ACTION ITEM
Would you return, word for word, the lines of the data below from the line with "We ran HSE06" through the line with "We ran r²SCAN+rVV10 with HSE06 band edges on I41/a", and no others?

DATA PROVIDED
Q: What does HSE06 on r²SCAN geometries give for a Zn atom (bonded to 4 O at 1.96 to 2.02 Å) in amorphous gallium-zinc oxide (1:5 Ga:Zn) (quenched structure 1, no defects) (remark: such values missed their lab check; a learned potential made the glass)?
A: The C_Q(⁶⁷Zn) is 16.9 MHz.

Task: estimate the HSE06 hybrid DFT result for boron at the oxygen position (B_O) in rock-salt magnesium oxide.
Answer: ZPL energy for hole capture by the -1 charge state 4.86 eV, structural relaxation energy after a defect of charge -1 captures a hole 1.12 eV, average phonon energy for hole capture in charge state -1 72 meV, lower bound on the electron–phonon coupling strength (Huang–Rhys S) for hole capture at defect charge -1 15.6, ΔEb (classical, nonradiative hole capture, q = -1) 3.13 eV and emission peak energy for radiative hole capture in charge state -1 3.74 eV

Task: estimate the HSE06 hybrid DFT result for platinum at the tantalum position (Pt_Ta) in B-tantalum pentoxide (remark: the carriers may be the host's own; a charge may not be stable; a further charge may be stable).
Answer: maximum stable charge state, q_max 3 e

Q: What does r²SCAN+rVV10 on rev-vdW-DF2 geometries give for an ordered monolayer of the amine C10H6F17N (R-NH2 → RNH2*, R = 1H,1H,2H,2H-perfluorodecyl) on bare Cu(111) surface (packing density 2.6 molecules/nm², 1 per supercell) (remark: not checked against measurements)?
A: The ΔE_rxn per molecule (vs uncoated surface + gas, negative if favourable) is -1.60 eV and the work function of the unfunctionalized surface is 4.97 eV.

Q: What does r²SCAN+rVV10//rev-vdW-DF2 give for the reaction Ru(Me-amd)2(CO)2(g) + 2 BH3(g) → Ru(s) + 2 BH2N(C(CH3)(NCH3))(CH3)(g) + 2 CO(g) + H2(g) (Me-amd: N,N'-dimethylacetamidinate) (remark: this method missed its lab check, putting depositions too far uphill)?
A: The electronic energy of reaction is -1.22 eV, the Gibbs free energy change at 200 °C for gaseous reactants and products each at 1 bar is -2.58 eV, the Gibbs free energy change at 300 °C for gaseous reactants and products each at 1 bar is -2.84 eV and the Gibbs free energy change at 400 °C for gaseous reactants and products each at 1 bar is -3.10 eV.

Q: What does HSE06-D3(BJ)//r²SCAN+rVV10 give for the reaction O-H* + HfCp(NMe2)3 → O-Hf(C5H5)(NMe2)2* + HNMe2 (HfCp(NMe2)3 = (cyclopentadienyl)tris(dimethylamido)hafnium) at a full inhibitor layer of ethanol (bound by EtOH + OH* → C2H5O* + H2O; 5.9 per nm²) on a-HfO2 with an OH site density of 6.7 sites/nm² (1.19 nm² supercell) (remark: not checked against measurements; a surface atom is drawn up, over an unknown barrier; an unconfirmed saddle; one patch of a glass that a learned potential made)?
A: The ΔETS (vs. separated reactants) is 1.68 eV, the barrier height measured from the adsorbed state is 2.53 eV and the TS energy on the inhibited surface relative to that on the uninhibited surface, each at its best site is 3.43 eV.

Task: estimate the ωB97M-V//ωB97X-D3(BJ) result for gaseous Ru(OH)4 (name: tetrahydroxoruthenium).
Answer: Ru 4d weight in the hole orbital created by vertical ionization 72 %, O 2p weight in the hole orbital created by vertical ionization 22 % and r.m.s. radius of the orbital that loses an electron on vertical ionisation 1.3 Å

Q: What does r²SCAN on HSE06 geometries give for boron at the silicon position complexed with a hydrogen interstitial defect (B_Si–H_i) in 4H-silicon carbide (4H polytype, charge -1, spin 1/2, on the hexagonal site of Si, about C3v symmetry, nucleus: C with 1 H at 1.09 Å and 3 Si at 1.85 Å, 2.8 Å from the atom with the most spin) (remark: in a test radical the isotropic part was over 25% off the all-electron value)?
A: The isotropic HFCC for ¹³C is 30.7 MHz and the ¹³C anisotropic hyperfine parameter b (A∥ = a + 2b) is 3.56 MHz.

Q: What does transition-state theory on RPBE//r²SCAN+rVV10 give for the reaction SiH4(g) + Cl* → H* + SiH3Cl(g) (exchange with a surface group; the two bonds swap partners) at a surface Si atom on Cl-passivated Si0.5Ge0.5(001)-(2×1) strained to the Si lattice constant (−2.0%) (2.36 nm² surface cell) (remark: not checked against measurements; one random arrangement of the alloy)?
A: The log10 of the reaction rate per free site in s⁻¹ from the gas at 1 Torr and 400 °C is -13.0, the log10 of the reaction rate per free site in s⁻¹ from the gas at 1 Torr and 600 °C is -9.3, the log10 of the reaction rate per free site in s⁻¹ from the gas at 1 Torr and 800 °C is -6.9 and the log10 of the reaction rate per free site in s⁻¹ from the gas at 1 Torr and 1000 °C is -5.2.

Q: What does r2SCAN meta-GGA give for model 2 of an O vacancy with added 2 F near the a-SiO2/a-InGaZnO4 interface (a-InGaZnO4 side of interface 1, d = 3.2 Å) (remark: one site in one model; a nearby site is lower; a lower state of another sort isn't counted; a lower structure may be missing; includes a wider rearrangement of the stack; not checked against measurements)?
A: The binding energy relative to 2 separated F interstitials 7.0 Å deep in amorphous InGaZnO4 (positive for binding), with the Fermi level at the a-InGaZnO4 VBM is 2.34 eV and the dissociation energy into 2 separate interstitial F atoms 7.0 Å into amorphous InGaZnO4 (positive if bound), Fermi level at midgap in amorphous InGaZnO4 is 3.43 eV.

Task: estimate the scalar-relativistic MP2 result for a single gas-phase pair of neutral Be and Pt atoms (collision: head-on, energy: CM frame, electronic state: lowest found) (remark: not checked against measurements; lacks spin-orbit coupling, which matters here).
Answer: turning-point distance for a collision energy of 1 eV 1.383 Å, turning-point distance for a collision energy of 3 eV 1.328 Å, turning-point distance for a collision energy of 10 eV 1.202 Å, turning-point distance for a collision energy of 30 eV 1.027 Å and turning-point distance for a collision energy of 100 eV 0.797 Å

Q: What does r²SCAN+rVV10 give for wurtzite-type AlN with calcium substituted on 33.3% and tantalum on 16.7% of the cation sites (stress-free, Al24Ca16Ta8N48 SQS supercell, one configuration, monodomain) (remark: not checked against measurements)?
A: The piezoelectric coefficient e31 is -0.38 C m⁻², the piezoelectric coefficient e15 is -0.26 C m⁻² and the thin-film piezoelectric stress constant e31,f (clamped) is -1.81 C m⁻².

HSE06 gives interstitial Cl in amorphous InGaZnO4 (cooled at 3 K/ps) (mean over sites, Fermi level at the conduction band minimum, against ½Cl2) (remark: a learned potential made the glass; not checked against measurements) a charged-state formation energy (q = -1) of -0.51 eV. RPBE//rev-vdW-DF2 predicts that Ru(CH3C(O)CHC(CH2)O)(acac)(CO)2 adsorbed on Ru(10-11) (acac: acetylacetonate) (remark: the same calculation in rev-vdW-DF2 missed its lab check) has a formation energy referenced to solid Ru and gas-phase CH4, H2O and H2 of 15.34 eV. RPBE//rev-vdW-DF2 predicts that C2H5 adsorbed on Mo(111) (remark: the same calculation in rev-vdW-DF2 missed its lab check) has a formation energy ΔE_f with respect to gaseous CH4 and H2 of 1.45 eV. HISS predicts that an N vacancy near the interface of Si3N4 on polar Al0.25Ga0.75N surfaces (a-Si3N4/Al0.25Ga0.75N(000-1) N-face, interface 2, 4.0 Å into the a-Si3N4, site bonded to 3 Si, E_F = E_VBM(Al0.25Ga0.75N), N2 molecule reference) (remark: one site in one model; the defect moves or rebonds away from this site; not checked against measurements) has a ΔH_f (q = -1) of 6.44 eV. RPBE//rev-vdW-DF2 gives Ta(NH2)Br5 on N-terminated ε-TaN(10-11) (remark: the same calculation in rev-vdW-DF2 missed its lab check; some starts fell apart, so it may be short-lived) a formation energy referenced to solid Ta and gas-phase HBr, NH3 and H2 of -5.72 eV. RPBE//rev-vdW-DF2 predicts that SiCH2CHCH2 adsorbed on Ni-terminated δ-Ni2Si(100) (axes b < a < c) (remark: the same calculation in rev-vdW-DF2 missed its lab check) has an E_f [CH4(g)/SiH4(g)/H2(g) reference] of 2.34 eV. optB88-vdW//rev-vdW-DF2 predicts that CH3CH(CH3)NCCHNC(C)CH3 adsorbed on Al/Co-terminated CoAl(110) (remark: the same calculation in rev-vdW-DF2 missed its lab check) has an E_f [CH4(g)/NH3(g)/H2(g) reference] of 7.07 eV. r²SCAN+rVV10//rev-vdW-DF2 gives chain-C6 adsorbed on Al/Sc-terminated Al3Sc(111) (chain-C6: a chain of bare carbon atoms) (remark: the same calculation in rev-vdW-DF2 missed its lab check) a formation energy ΔE_f with respect to gaseous CH4 and H2 of 11.26 eV. RPBE//rev-vdW-DF2 predicts that cyclo[CCH2CH2CHCHCH2CH2CH] adsorbed on Ir(111) precovered with 3.9 O per nm² (slab cell with a surface area of 1.03 nm²) (remark: the same calculation in rev-vdW-DF2 missed its lab check on clean surfaces) has a formation energy ΔE_f with respect to gaseous CH4 and H2 of 9.83 eV and an adsorption energy penalty vs. the clean surface (positive = weaker binding) of 0.46 eV. HISS predicts that interstitial O in amorphous In-Ga-Zn oxide (In:Ga:Zn = 1:1:2) (at a site where it rests at charge 0 as a peroxide ion, with O bonded to Ga at 1.94 Å, Zn at 1.98 Å, Zn at 2.24 Å, and O bonded to Zn at 2.09 Å, Zn at 2.22 Å, Fermi level at the conduction band minimum, against ½O2) (remark: a learned potential made the glass; not checked against measurements, and a related check on crystals missed; a single hole may be bound too weakly; one site in one model) has a charged-state formation energy (q = -1) of -0.15 eV. HSE06 predicts that nitrogen substituting for oxygen in amorphous gallium zinc oxide with Ga:Zn = 1:1 (where the host O had bonds of 1.80 Å to Ga and 1.85 and 1.96 Å to Zn, Fermi level at the bottom of the conduction band, with respect to 1/2 N2 and 1/2 O2) (remark: a learned potential made the glass; not checked against measurements, and a related check on crystals missed; a single hole may be bound too weakly; one site in one model) has a charged-state formation energy (q = 0) of 4.63 eV. optB88-vdW//rev-vdW-DF2 gives CH3CH2CH2C adsorbed on the Co/Si-terminated CoSi(100) surface (remark: the same calculation in rev-vdW-DF2 missed its lab check) a formation energy ΔE_f with respect to gaseous CH4 and H2 of 2.76 eV. HISS gives a single H trapped at an O vacancy in amorphous In–Ga–O with an In:Ga cation ratio of 2:1 (mean over sites, E_F = E_CBM, vs. ½O2 and ½H2) (remark: a learned potential made the glass; not checked against measurements) a charged-state formation energy (q = +1) of 3.48 eV. r²SCAN predicts that one added water molecule (whole or as two hydroxyls) in amorphous In-Ga oxide (In:Ga = 1:1) (at a site beside a void where it rests at charge 0 as two hydroxyls, with O bonded to In at 2.13 Å, In at 2.21 Å, and O bonded to In at 2.13 Å, In at 2.14 Å, Fermi level at the conduction band minimum, against water vapour) (remark: a learned potential made the glass; not checked against measurements, and a related check on crystals missed; without dispersion; one site in one model) has a charged-state formation energy (q = 0) of -1.05 eV. HSE06 gives hydrogen interstitial (H_i) in amorphous Ga-Zn oxide with Ga:Zn = 1:2 (average over sites, Fermi energy at the conduction band bottom, with respect to ½H2) (remark: a learned potential made the glass; not checked against measurements; some of its traps are shallow in r2SCAN, and may ionise in a larger cell) a charged-state formation energy (q = -1) of 0.37 eV. r²SCAN+rVV10//rev-vdW-DF2 predicts that Si-terminated IrSi(011) slab (axes b < a < c) carrying adsorbed Ir(CH2CCH2)(CO)3 (remark: the same calculation in rev-vdW-DF2 missed its lab check) has a formation energy referenced to solid Ir and gas-phase CH4, H2O and H2 of 7.43 eV.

We ran r²SCAN+rVV10 with HSE06 band edges on arsenic telluride (001) on top of aluminum phosphide (100) and found that its valence band step from AlP to As2Te3 is 1.02 eV and its conduction band step from AlP to As2Te3 is -0.58 eV.
When tetragonal germanium dioxide (110) on top of Ag3AsSe3(11-20) is calculated with r²SCAN+rVV10 with HSE06 band edges, the valence band step from Ag3AsSe3 to GeO2 is -3.21 eV and the conduction band step from Ag3AsSe3 to GeO2 is -0.80 eV.
We ran r²SCAN+rVV10 with HSE06 band edges on P4/nmm LaOF(101) on C2/m AlNbO4(001) and found that its valence band step from AlNbO4 to LaOF is 1.11 eV and its conduction band step from AlNbO4 to LaOF is 2.39 eV.
We ran HSE06 hybrid DFT on Ga2AsP(100) [zincblende (110)] on top of AlInP2(112) [zincblende (110)], lattice match 3 (remark: not checked against measurements) and found that its valence band step from AlInP2 to Ga2AsP is 0.43 eV and its conduction band step from AlInP2 to Ga2AsP is 0.01 eV.
When BaMg2P2(0001) on top of cubic lead titanate (110) is calculated with r²SCAN+rVV10 with HSE06 band edges, the valence band step from PbTiO3 to BaMg2P2 is 1.35 eV and the conduction band step from PbTiO3 to BaMg2P2 is 0.40 eV.
We ran r²SCAN+rVV10 with HSE06 band edges on I41/a BaMoO4(001) on Cmc21 Bi2GeO5(100) and found that its valence band step from Bi2GeO5 to BaMoO4 is -0.65 eV.
When F-43m AlSb(110) on I-42d ZnSnSb2(110) is calculated with r²SCAN+rVV10 with dielectric-dependent hybrid r²SCAN band edges (remark: not checked against measurements), the valence band step from ZnSnSb2 to AlSb is -0.62 eV and the conduction band step from ZnSnSb2 to AlSb is 0.74 eV.
When barium iodide (001) on top of barium chloride (001) is calculated with r²SCAN+rVV10 with HSE06 band edges, the valence band step from BaCl2 to BaI2 is 2.29 eV and the conduction band step from BaCl2 to BaI2 is -0.07 eV.
When trigonal germanium dioxide (10-11) on top of silver oxide (100) is calculated with r²SCAN+rVV10 with HSE06 band edges, the valence band step from Ag2O to GeO2 is -2.90 eV and the conduction band step from Ag2O to GeO2 is 1.50 eV.
We ran r²SCAN+rVV10 with HSE06 band edges on antimony trisulfide (100) on top of NaHoS2(10-14) (remark: 4f levels left out) and found that its valence band step from NaHoS2 to Sb2S3 is -0.07 eV and its conduction band step from NaHoS2 to Sb2S3 is -1.40 eV.
We ran r²SCAN+rVV10 with HSE06 band edges on cubic hafnium oxide (111) on top of rhombohedral indium monoselenide (0001) and found that its valence band step from InSe to HfO2 is -2.27 eV and its conduction band step from InSe to HfO2 is 2.04 eV.
When SiGe(110) on top of HgCdTe2(100) [zincblende (110)] is calculated with r²SCAN+rVV10 with HSE06 band edges, the valence band step from HgCdTe2 to SiGe is 0.77 eV and the conduction band step from HgCdTe2 to SiGe is 1.35 eV.
We ran r²SCAN+rVV10 with HSE06 band edges on R-3 ZnTiO3(0001) on Pnma ThS2(001) and found that its valence band step from ThS2 to ZnTiO3 is -2.70 eV and its conduction band step from ThS2 to ZnTiO3 is 0.41 eV.
When indium phosphide (110) on top of InGaP2(112) [zincblende (110)], lattice match 2 is calculated with r²SCAN+rVV10 with HSE06 band edges (remark: not checked against measurements), the valence band step from InGaP2 to InP is 0.03 eV and the conduction band step from InGaP2 to InP is -0.37 eV.
We ran r²SCAN+rVV10 with HSE06 band edges on trigonal germanium dioxide (10-11) on top of t-HfO2(100) and found that its valence band step from HfO2 to GeO2 is -0.90 eV and its conduction band step from HfO2 to GeO2 is -1.77 eV.
When digallium pentatelluride (100) on top of indium monoselenide (0001) [P-6m2] is calculated with r²SCAN+rVV10 with HSE06 band edges, the valence band step from InSe to Ga2Te5 is -0.30 eV and the conduction band step from InSe to Ga2Te5 is 0.09 eV.
We ran r²SCAN+rVV10 with HSE06 band edges on I4/mmm La2O2Te(101) on I41/amd GdVO4(100) (remark: 4f levels left out) and found that its valence band step from GdVO4 to La2O2Te is 3.75 eV and its conduction band step from GdVO4 to La2O2Te is 1.91 eV.
We ran r²SCAN+rVV10 with HSE06 band edges on silver orthosilicate (101) on top of SrCuAs(11-20) and found that its valence band step from SrCuAs to Ag4SiO4 is -1.61 eV and its conduction band step from SrCuAs to Ag4SiO4 is -0.34 eV.
We ran r²SCAN+rVV10 with HSE06 band edges on lead fluorobromide (001) on top of gallium germanium telluride (0001) and found that its valence band step from GaGeTe to PbBrF is -2.92 eV.
When InGaSb2(001) [zincblende (100)] on top of gallium antimonide (100), lattice match 2 is calculated with r²SCAN+rVV10 with HSE06 band edges (remark: not checked against measurements), the valence band step from GaSb to InGaSb2 is 0.08 eV and the conduction band step from GaSb to InGaSb2 is -0.42 eV.
We ran r²SCAN+rVV10 with HSE06 band edges on thallium(III) fluoride (101) on top of strontium oxide (100) and found that its valence band step from SrO to TlF3 is -3.36 eV and its conduction band step from SrO to TlF3 is -4.89 eV.
We ran r²SCAN+rVV10 with HSE06 band edges on dicalcium aluminate (110) on top of arsenic telluride (100) and found that its valence band step from As2Te3 to Ca2Al2O5 is 0.03 eV and its conduction band step from As2Te3 to Ca2Al2O5 is 4.65 eV.
We ran r²SCAN+rVV10 with HSE06 band edges on cesium hexachlorostannate (100) on top of tungsten trioxide (001) and found that its valence band step from WO3 to Cs2SnCl6 is 1.12 eV and its conduction band step from WO3 to Cs2SnCl6 is 3.37 eV.
We ran r²SCAN+rVV10 with HSE06 band edges on Fm-3m YN(100) on Fdd2 Ag2O3(010) and found that its valence band step from Ag2O3 to YN is 0.88 eV and its conduction band step from Ag2O3 to YN is 0.24 eV.
When lanthanum vanadate (011) on top of magnesium metagermanate (110) is calculated with r²SCAN+rVV10 with HSE06 band edges, the valence band step from MgGeO3 to LaVO4 is -0.48 eV and the conduction band step from MgGeO3 to LaVO4 is 0.05 eV.
When Y3GaO6(110) on top of tetragonal germanium dioxide (100) is calculated with r²SCAN+rVV10 with HSE06 band edges, the valence band step from GeO2 to Y3GaO6 is 0.35 eV and the conduction band step from GeO2 to Y3GaO6 is 2.04 eV.
We ran r²SCAN+rVV10 with HSE06 band edges on cubic cadmium selenide (110) on top of BaCu4S3(010) and found that its valence band step from BaCu4S3 to CdSe is -1.23 eV and its conduction band step from BaCu4S3 to CdSe is -0.71 eV.
When silicon(110) on top of ScNiBi(110) is calculated with r²SCAN+rVV10 with HSE06 band edges, the valence band step from ScNiBi to Si is -0.51 eV and the conduction band step from ScNiBi to Si is 0.40 eV.
When manganese titanate (0001) on top of zinc metasilicate (100) is calculated with r²SCAN+rVV10 with HSE06 band edges, the valence band step from ZnSiO3 to MnTiO3 is 1.58 eV and the conduction band step from ZnSiO3 to MnTiO3 is -0.61 eV.
When cadmium tin arsenide (100) on top of copper aluminum ditelluride (001), lattice match 2 is calculated with r²SCAN+rVV10 with dielectric-dependent hybrid r²SCAN band edges (remark: not checked against measurements), the valence band step from CuAlTe2 to CdSnAs2 is -0.18 eV and the conduction band step from CuAlTe2 to CdSnAs2 is -2.23 eV.
We ran r²SCAN+rVV10 with HSE06 band edges on Si3Ge(210) [diamond structure (310)] on top of SrAgP(10-12) and found that its valence band step from SrAgP to Si3Ge is -0.45 eV and its conduction band step from SrAgP to Si3Ge is -0.57 eV.
When cubic copper(I) iodide (100) on top of magnesium germanium arsenide (001) is calculated with HSE06 hybrid DFT (remark: not checked against measurements), the valence band step from MgGeAs2 to CuI is 0.68 eV and the conduction band step from MgGeAs2 to CuI is 1.70 eV.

Simulation summary

compound & symmetry & system & experiment & method & remark & result \\
\hline
PtGa2SiS6 & P-1 & - & - & r2SCAN+rVV10 & - & calculated minimum direct band gap 1.13 eV \\
La2 Ru1 Si3 Zn2 & Amm2 & - & - & r2SCAN+rVV10 & - & volume 19.6 Å3/atom \\
B2 La1 Ni8 Sr1 & P6/mmm & - & - & r2SCAN meta-GGA & - & density ρ 7.76 g/cc; decomposition energy (negative if stable) 1 meV/atom; cohesion energy 4.91 eV per atom; electronic density of states at the Fermi level N(EF) 0.31 per eV per atom \\
Au1 Ge1 P1 & R3m & - & - & r2SCAN+rVV10 & - & density ρ 7.76 g/cc; decomposition energy (negative if stable) 73 meV/atom; cohesion energy 3.90 eV per atom \\
Pt1 Te4 Ti2 & Cm & - & - & r2SCAN+rVV10 & the magnetic order is undecided & largest atom-resolved magnetic moment 0.50 μ_B; magnetization 0.01 T; absolute spin polarisation at the Fermi level 6 %; energy gain of the FM state over the most stable alternative spin configuration 3 meV per magnetic atom \\
NaLuGe & P63/mmc & - & - & r2SCAN meta-GGA & - & volume 21.8 Å3/atom \\
Co2 Li2 Ni1 Rh3 & P-6m2 & - & - & DFT (PBEsol) & - & calculated bandgap 0.00 eV \\
Ag1 Bi3 Ca1 Rh1 Ti1 & Pmm2 & - & - & r2SCAN meta-GGA & - & density ρ 9.04 g/cc; decomposition energy (negative if stable) 66 meV/atom; cohesion energy 3.60 eV per atom; electronic density of states at the Fermi level N(EF) 0.33 per eV per atom \\
Al2 Au1 S5 Ti1 & C2/m & - & - & r2SCAN+rVV10 & the magnetic order is undecided & largest atom-resolved magnetic moment 0.73 μ_B; magnetization 0.06 T; absolute spin polarisation at the Fermi level 100 %; energy gain of the FM state over the most stable alternative spin configuration 1 meV per magnetic atom \\
O4 Ti1 Tl4 & I-4 & - & - & r2SCAN meta-GGA & - & calculated minimum direct band gap 1.82 eV \\
Co1 Cr2 Ga2 & I4/mmm & - & - & BEEF-vdW & - & calculated bandgap 0.00 eV \\
Sb3Te7 & C2 & - & - & r2SCAN+rVV10 & - & volume 32.9 Å3/atom \\
Lu2 O3 & R-3c & spin-unpolarized & Lu2 O3 (cubic, Ia-3): density = 9.41 g/cm³ (298 K) & r2SCAN+U & - & density ρ 9.72 g/cc \\
Ba2CrRuO6 & P-3m1 & - & - & r2SCANh & - & electronic band gap (r2SCANh hybrid meta-GGA) 1.71 eV; minimum direct gap minus fundamental gap from r2SCANh 0.02 eV \\
Ga1 N3 Y2 & Pnma & - & - & r2SCAN meta-GGA & - & heat of formation -1.38 eV per atom \\
As1 Ga1 Th2 & I4_1/amd & - & - & HSE06 hybrid DFT & - & calculated bandgap 0.00 eV \\
Bi1 O5 Ru2 & Pnn2 & - & - & r2SCAN+rVV10 & - & largest atom-resolved magnetic moment 0.78 μ_B; magnetization 0.00 T; energy gain of the FM state over the most stable alternative spin configuration -32 meV per magnetic atom \\
Co1 Cr1 P3 Pd1 Sr1 & P2_1/m & - & - & r2SCAN meta-GGA & - & volume 16.5 Å3/atom \\
B3 Ti7 & C2/m & - & - & r2SCAN meta-GGA & - & volume 13.3 Å3/atom \\
In2 O1 & P-3m1 & - & In2 O1 (phase not stated): density = 6.99 g/cm³ & r2SCAN+U & - & density ρ 6.61 g/cc; electronic density of states at the Fermi level N(EF) 0.203 per eV per atom \\
GaSn4Sb & P63mc & - & - & r2SCAN+rVV10 & - & magnetic moment per atom 0.00 μB/atom \\
RbBaLuIrO6 & F-43m & - & - & r2SCAN meta-GGA & - & volume 14.1 Å3/atom \\
F15 H3 K3 N1 O1 Ti2 & P1 & - & - & HSE06 hybrid DFT & - & calculated minimum direct band gap 3.84 eV \\
Ba3 La4 O24 Sr1 V8 & P4/mmm & - & - & r2SCAN meta-GGA & - & calculated bandgap 0.38 eV \\
Ni2C & P-3m1 & - & - & r2SCAN meta-GGA & - & heat of formation 0.04 eV per atom \\
Cr3GaC & Cmcm & (011) surface & - & r2SCAN meta-GGA & - & specific surface energy 2.05 J/m2 \\
Fe2 Ni1 & I4/mmm & - & - & r2SCAN meta-GGA & - & volume 11.6 Å3/atom \\
Ge2 Se3 & C2 & - & - & r2SCAN+rVV10 & - & magnetic moment per atom 0.00 μB/atom \\
Cd7 Co1 Cr22 S40 & Cm & (001) surface & - & r2SCAN meta-GGA & - & specific surface energy 0.74 J/m2 \\
Co2 In1 Ni3 & P-3m1 & - & - & r2SCAN meta-GGA & the magnetic order is undecided & magnetic moment per atom 0.82 μB/atom \\
RhNbO4 & P-421m & - & - & HSEsol & - & volume 10.8 Å3/atom \\
Sc6Ge & Pbcm & - & - & r2SCAN meta-GGA & - & heat of formation -0.25 eV per atom \\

TASK ANSWER
We ran HSE06 hybrid DFT on Ga2AsP(100) [zincblende (110)] on top of AlInP2(112) [zincblende (110)], lattice match 3 (remark: not checked against measurements) and found that its valence band step from AlInP2 to Ga2AsP is 0.43 eV and its conduction band step from AlInP2 to Ga2AsP is 0.01 eV.
When BaMg2P2(0001) on top of cubic lead titanate (110) is calculated with r²SCAN+rVV10 with HSE06 band edges, the valence band step from PbTiO3 to BaMg2P2 is 1.35 eV and the conduction band step from PbTiO3 to BaMg2P2 is 0.40 eV.
We ran r²SCAN+rVV10 with HSE06 band edges on I41/a BaMoO4(001) on Cmc21 Bi2GeO5(100) and found that its valence band step from Bi2GeO5 to BaMoO4 is -0.65 eV.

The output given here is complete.